■ Task prompt: Your answer must hold only the lines below from the line containing "Mg2MoO6U (space group" through the line containing "dicesium zinc tetraiodide", each reproduced exactly.

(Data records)

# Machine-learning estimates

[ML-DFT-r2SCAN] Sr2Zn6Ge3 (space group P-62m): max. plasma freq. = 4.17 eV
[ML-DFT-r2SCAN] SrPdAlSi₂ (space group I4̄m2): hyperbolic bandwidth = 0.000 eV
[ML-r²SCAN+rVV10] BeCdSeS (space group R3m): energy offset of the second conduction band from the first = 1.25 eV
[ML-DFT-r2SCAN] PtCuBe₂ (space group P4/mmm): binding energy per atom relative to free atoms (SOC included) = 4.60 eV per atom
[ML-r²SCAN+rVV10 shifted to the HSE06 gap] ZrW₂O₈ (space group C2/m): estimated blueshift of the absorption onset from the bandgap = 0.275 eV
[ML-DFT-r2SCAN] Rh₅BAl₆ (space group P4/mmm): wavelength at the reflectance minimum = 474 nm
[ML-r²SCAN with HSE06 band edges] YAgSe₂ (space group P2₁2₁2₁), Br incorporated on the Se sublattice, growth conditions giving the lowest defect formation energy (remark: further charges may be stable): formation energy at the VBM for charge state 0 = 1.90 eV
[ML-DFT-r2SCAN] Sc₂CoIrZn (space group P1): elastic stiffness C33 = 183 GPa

--

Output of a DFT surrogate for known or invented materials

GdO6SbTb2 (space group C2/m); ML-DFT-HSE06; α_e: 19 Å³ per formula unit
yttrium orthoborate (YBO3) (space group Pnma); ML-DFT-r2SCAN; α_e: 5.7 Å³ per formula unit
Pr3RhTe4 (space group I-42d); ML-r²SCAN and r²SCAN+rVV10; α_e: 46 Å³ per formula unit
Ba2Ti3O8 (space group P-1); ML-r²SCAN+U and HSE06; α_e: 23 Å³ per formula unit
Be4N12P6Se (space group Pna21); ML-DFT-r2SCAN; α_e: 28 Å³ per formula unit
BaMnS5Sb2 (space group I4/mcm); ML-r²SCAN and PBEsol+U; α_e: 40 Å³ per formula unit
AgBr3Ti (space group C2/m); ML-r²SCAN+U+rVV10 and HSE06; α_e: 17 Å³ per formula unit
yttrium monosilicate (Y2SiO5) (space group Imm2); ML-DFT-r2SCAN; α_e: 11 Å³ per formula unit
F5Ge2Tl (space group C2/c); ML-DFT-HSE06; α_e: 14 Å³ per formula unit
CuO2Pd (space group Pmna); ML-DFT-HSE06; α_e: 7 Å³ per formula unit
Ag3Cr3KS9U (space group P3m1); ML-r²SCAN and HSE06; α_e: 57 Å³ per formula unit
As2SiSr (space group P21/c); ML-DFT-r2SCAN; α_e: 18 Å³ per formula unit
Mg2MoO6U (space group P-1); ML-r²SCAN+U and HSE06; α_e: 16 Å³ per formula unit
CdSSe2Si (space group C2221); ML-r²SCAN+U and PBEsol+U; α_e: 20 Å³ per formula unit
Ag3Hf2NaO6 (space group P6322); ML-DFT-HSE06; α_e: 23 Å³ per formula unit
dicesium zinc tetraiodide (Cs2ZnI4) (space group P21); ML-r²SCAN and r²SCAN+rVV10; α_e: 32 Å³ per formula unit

■ Written answer:
Mg2MoO6U (space group P-1); ML-r²SCAN+U and HSE06; α_e: 16 Å³ per formula unit
CdSSe2Si (space group C2221); ML-r²SCAN+U and PBEsol+U; α_e: 20 Å³ per formula unit
Ag3Hf2NaO6 (space group P6322); ML-DFT-HSE06; α_e: 23 Å³ per formula unit
dicesium zinc tetraiodide (Cs2ZnI4) (space group P21); ML-r²SCAN and r²SCAN+rVV10; α_e: 32 Å³ per formula unit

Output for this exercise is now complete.